### Problem to work on
What you give back must match the records below word for word.

### Supplied information
******************************

{"compound": "trisilylamine adsorbed on TiN(111), with a full layer of O in the places of the next N, and H on one O in three", "system": "coverage 1.08 per nm², intact", "method": "r2SCAN+rVV10", "remark": "not checked against measurements; an idealized termination", "adsorption energy (negative if bound) [eV]": -0.68}
{"compound": "the reaction OH* → H* + O* on Al/Sc-terminated Al3Sc(111)", "method": "optB88-vdW//rev-vdW-DF2", "remark": "not checked against measurements", "reaction energy for separately adsorbed reactants and products [eV]": -1.21}
{"compound": "an extra Nb atom in amorphous Ti37Al27C36", "system": "relaxed from the largest voids, mean over sites", "method": "RPBE on r2SCAN geometries", "remark": "not checked against measurements; a learned potential made the glass", "solution energy relative to bulk Nb [eV]": 0.05}
{"compound": "zinc-blende InAs", "space_group": "F-43m", "system": "Sb on In's site, charge +2, no free-carrier scattering, 1e20 defects/cm³", "method": "HSE06 (partly with r2SCAN force constants) + T-matrix and Boltzmann transport", "remark": "the same calculation in r2SCAN missed its lab check on dopants that give free carriers", "average phonon-defect scattering rate at 0.5 THz due to the mass difference only [ns⁻¹]": 0.00021, "average phonon-defect scattering rate at 1 THz due to the mass difference only [ns⁻¹]": 0.0060, "average phonon-defect scattering rate at 1.5 THz due to the mass difference only [ns⁻¹]": 0.12, "average phonon-defect scattering rate at 2 THz due to the mass difference only [ns⁻¹]": 0.20}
{"formula": "Si", "case": "platinum at a substitutional site adjacent to aluminum at a substitutional site (PtSi–AlSi), charge 0, spin 1/2, about C1 symmetry, nucleus: Si with 4 Si at 2.35 to 2.36 Å, 3.78 Å from the atom with the most spin", "xc": "PBEsol on HSE06 geometries", "spin-up minus spin-down electron count in the atom's Voronoi cell [electrons]": 0.025}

## CaMnFeSi2 (I-4m2), Al-on-Fe substitution, 1/5 substitution
HSE06 results
remark: doubtful: it includes the strain energy of another functional's geometry
energy of substitution: -1.7 eV

## Mn2Fe2Pd3 (Imm2)
PBEsol+DMFT results
largest long-lived d-shell local moment in the paramagnetic state: 2.828 μB
largest equal-time local magnetic moment of any d shell: 3.224 μB

## Zr4GaN2S (P-6m2), Bi substituting for Zr (site 2 of 2), 1 in 16
HSE06 results
remark: doubtful
energy of substitution: 3.7 eV

## Ca6Mg5Al (C2/m), neutral vacant Mg site (site 3 of 3), supercell size: 24 atoms, reference: pure elements
HSE06 results
remark: doubtful: it includes the strain energy of another functional's geometry
formation energy E_f: 0.6 eV

## GaAl3N2P2 (Cm), (010) surface, 3.5 Å film
GGA-PBEsol results
surface energy: 0.5 J m-2

## Li5NBr2 (010) (Immm), slab thickness = 14.9 Å
r²SCAN results
theoretical E_g: 1.6 eV

## HgZn2S3 (Pmm2), neutral Zn vacancy (site 2 of 3), 48-atom cell, from the pure elements
WC results
formation energy E_f: 3.6 eV

## WPt4Cu3 (I4/mmm), (100) surface, 9.7 Å film
r²SCAN results
density of states within about 0.2 eV of the Fermi energy: 0.627 states/eV per atom

## Pt3AuZn2 (P4/mmm), neutral O interstitial, 24 atoms/cell
optPBE-vdW results
density of states within about 0.4 eV of the Fermi energy: 0.368 states/eV per atom

## VNbO4 (Pmma), neutral vanadium self-interstitial, supercell size: 24 atoms, reference: pure elements
GGA-PBEsol results
formation energy E_f: 3.7 eV

## La2Ni2Ga (C2/c), (010) surface, 8.2 Å film
GGA-PBEsol results
vacuum work function: 3.1 eV

## Ni7Al3 (C2/m), neutral Al antisite on the Ni site (site 2 of 4), 30 atoms/cell
r²SCAN results
average nearest-neighbor outward relaxation at the defect site: 0.026 Å
maximum host-atom displacement Δr_max: 0.205 Å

******************************

### Solution
{"compound": "trisilylamine adsorbed on TiN(111), with a full layer of O in the places of the next N, and H on one O in three", "system": "coverage 1.08 per nm², intact", "method": "r2SCAN+rVV10", "remark": "not checked against measurements; an idealized termination", "adsorption energy (negative if bound) [eV]": -0.68}
{"compound": "the reaction OH* → H* + O* on Al/Sc-terminated Al3Sc(111)", "method": "optB88-vdW//rev-vdW-DF2", "remark": "not checked against measurements", "reaction energy for separately adsorbed reactants and products [eV]": -1.21}
{"compound": "an extra Nb atom in amorphous Ti37Al27C36", "system": "relaxed from the largest voids, mean over sites", "method": "RPBE on r2SCAN geometries", "remark": "not checked against measurements; a learned potential made the glass", "solution energy relative to bulk Nb [eV]": 0.05}
{"compound": "zinc-blende InAs", "space_group": "F-43m", "system": "Sb on In's site, charge +2, no free-carrier scattering, 1e20 defects/cm³", "method": "HSE06 (partly with r2SCAN force constants) + T-matrix and Boltzmann transport", "remark": "the same calculation in r2SCAN missed its lab check on dopants that give free carriers", "average phonon-defect scattering rate at 0.5 THz due to the mass difference only [ns⁻¹]": 0.00021, "average phonon-defect scattering rate at 1 THz due to the mass difference only [ns⁻¹]": 0.0060, "average phonon-defect scattering rate at 1.5 THz due to the mass difference only [ns⁻¹]": 0.12, "average phonon-defect scattering rate at 2 THz due to the mass difference only [ns⁻¹]": 0.20}
{"formula": "Si", "case": "platinum at a substitutional site adjacent to aluminum at a substitutional site (PtSi–AlSi), charge 0, spin 1/2, about C1 symmetry, nucleus: Si with 4 Si at 2.35 to 2.36 Å, 3.78 Å from the atom with the most spin", "xc": "PBEsol on HSE06 geometries", "spin-up minus spin-down electron count in the atom's Voronoi cell [electrons]": 0.025}

## CaMnFeSi2 (I-4m2), Al-on-Fe substitution, 1/5 substitution
HSE06 results
remark: doubtful: it includes the strain energy of another functional's geometry
energy of substitution: -1.7 eV

## Mn2Fe2Pd3 (Imm2)
PBEsol+DMFT results
largest long-lived d-shell local moment in the paramagnetic state: 2.828 μB
largest equal-time local magnetic moment of any d shell: 3.224 μB

## Zr4GaN2S (P-6m2), Bi substituting for Zr (site 2 of 2), 1 in 16
HSE06 results
remark: doubtful
energy of substitution: 3.7 eV

## Ca6Mg5Al (C2/m), neutral vacant Mg site (site 3 of 3), supercell size: 24 atoms, reference: pure elements
HSE06 results
remark: doubtful: it includes the strain energy of another functional's geometry
formation energy E_f: 0.6 eV

## GaAl3N2P2 (Cm), (010) surface, 3.5 Å film
GGA-PBEsol results
surface energy: 0.5 J m-2

## Li5NBr2 (010) (Immm), slab thickness = 14.9 Å
r²SCAN results
theoretical E_g: 1.6 eV

## HgZn2S3 (Pmm2), neutral Zn vacancy (site 2 of 3), 48-atom cell, from the pure elements
WC results
formation energy E_f: 3.6 eV

## WPt4Cu3 (I4/mmm), (100) surface, 9.7 Å film
r²SCAN results
density of states within about 0.2 eV of the Fermi energy: 0.627 states/eV per atom

## Pt3AuZn2 (P4/mmm), neutral O interstitial, 24 atoms/cell
optPBE-vdW results
density of states within about 0.4 eV of the Fermi energy: 0.368 states/eV per atom

## VNbO4 (Pmma), neutral vanadium self-interstitial, supercell size: 24 atoms, reference: pure elements
GGA-PBEsol results
formation energy E_f: 3.7 eV

## La2Ni2Ga (C2/c), (010) surface, 8.2 Å film
GGA-PBEsol results
vacuum work function: 3.1 eV

## Ni7Al3 (C2/m), neutral Al antisite on the Ni site (site 2 of 4), 30 atoms/cell
r²SCAN results
average nearest-neighbor outward relaxation at the defect site: 0.026 Å
maximum host-atom displacement Δr_max: 0.205 Å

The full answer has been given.